== Problem ==
Output, please, exactly those lines of the listing that come before the line with "Ni3CuAl5 intermetallic [R3m, #160]", along with that line itself.

⟨

Simulation summary

Hf3O2S4 [C2/m, #12] | r2SCAN+rVV10 | ΔEf: -2.4 eV per atom
(NO)(PF6) [Pc] | BSE on r2SCAN | linear dichroism in O K-edge XAS: 10.41 Mb | BSE core-exciton binding energy of the first O K-edge peak: 8.0 eV
Zn3Ga4N6 [P21/c], temperature: 300 | Boltzmann equation in PET-MAD, on a structure that the potential relaxed and DFT didn't | MLIP-BTE fraction of phonon thermal conductivity arising from intermode tunneling at 300 K: 1.14 % | Γ_4ph/Γ_total of heat-carrying modes (300 K, BTE, ML potential): 3.9 % | MFP below which phonons contribute 50% of κ_lat at 300 K (ML potential, BTE): 52.4 nm | lattice thermal conductivity κa at 300 K (Boltzmann transport, ML potential): 23.01 W/m-K | phononic thermal conductivity κph parallel to the crystallographic b axis at 300 K from the BTE with a machine learning potential (MLP): 8.72 W/m-K | κL along c at 300 K (MLIP-BTE): 39.25 W/m-K
MnCu3 intermetallic [I4/mmm, #139] | r2SCAN | maximum magnetic moment on an individual atom: 3.91 μB | μ0M: 0.00 T | unsigned degree of spin polarisation at EF: 0.00 % | magnetic energy difference ΔE = E_other − EFM (lowest-energy other order): -64 meV per magnetic atom
hauerite (MnS2) [Pa-3] | r2SCAN | shear modulus: 39 GPa | E: 98 GPa
Cs2CdGeSe4 [I-42m, #121] | r2SCAN+rVV10 | crystallographic density Dx: 5.01 g/cm³ | energy relative to competing phases: 19 meV/atom | cohesive energy of the solid: 3.19 eV per atom
CdCl2-type anhydrous magnesium chloride | r2SCAN+rVV10 | bulk modulus K: 24 GPa
W6ReIr intermetallic [Pm-3, #200] | r2SCAN | crystallographic density Dx: 19.68 g/cm³ | energy relative to competing phases: 93 meV/atom | cohesive energy of the solid: 7.81 eV per atom | density of states at the Fermi energy: 0.76 per eV per atom
MgZr2N3 (magnesium zirconium nitride) [C2/m, #12] | r2SCAN | bulk modulus K: 220 GPa
Ni3CuAl5 intermetallic [R3m, #160] | r2SCAN | bulk modulus K: 147 GPa
Ni2Al3Ge [Pnma] | r2SCAN | atomic volume: 15 Å³ per atom
BaGaGeSi4 [Pnma] | r2SCAN | calculated bandgap energy: 0.0 eV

⟩

== Result of this exercise ==
Simulation summary

Hf3O2S4 [C2/m, #12] | r2SCAN+rVV10 | ΔEf: -2.4 eV per atom
(NO)(PF6) [Pc] | BSE on r2SCAN | linear dichroism in O K-edge XAS: 10.41 Mb | BSE core-exciton binding energy of the first O K-edge peak: 8.0 eV
Zn3Ga4N6 [P21/c], temperature: 300 | Boltzmann equation in PET-MAD, on a structure that the potential relaxed and DFT didn't | MLIP-BTE fraction of phonon thermal conductivity arising from intermode tunneling at 300 K: 1.14 % | Γ_4ph/Γ_total of heat-carrying modes (300 K, BTE, ML potential): 3.9 % | MFP below which phonons contribute 50% of κ_lat at 300 K (ML potential, BTE): 52.4 nm | lattice thermal conductivity κa at 300 K (Boltzmann transport, ML potential): 23.01 W/m-K | phononic thermal conductivity κph parallel to the crystallographic b axis at 300 K from the BTE with a machine learning potential (MLP): 8.72 W/m-K | κL along c at 300 K (MLIP-BTE): 39.25 W/m-K
MnCu3 intermetallic [I4/mmm, #139] | r2SCAN | maximum magnetic moment on an individual atom: 3.91 μB | μ0M: 0.00 T | unsigned degree of spin polarisation at EF: 0.00 % | magnetic energy difference ΔE = E_other − EFM (lowest-energy other order): -64 meV per magnetic atom
hauerite (MnS2) [Pa-3] | r2SCAN | shear modulus: 39 GPa | E: 98 GPa
Cs2CdGeSe4 [I-42m, #121] | r2SCAN+rVV10 | crystallographic density Dx: 5.01 g/cm³ | energy relative to competing phases: 19 meV/atom | cohesive energy of the solid: 3.19 eV per atom
CdCl2-type anhydrous magnesium chloride | r2SCAN+rVV10 | bulk modulus K: 24 GPa
W6ReIr intermetallic [Pm-3, #200] | r2SCAN | crystallographic density Dx: 19.68 g/cm³ | energy relative to competing phases: 93 meV/atom | cohesive energy of the solid: 7.81 eV per atom | density of states at the Fermi energy: 0.76 per eV per atom
MgZr2N3 (magnesium zirconium nitride) [C2/m, #12] | r2SCAN | bulk modulus K: 220 GPa
Ni3CuAl5 intermetallic [R3m, #160] | r2SCAN | bulk modulus K: 147 GPa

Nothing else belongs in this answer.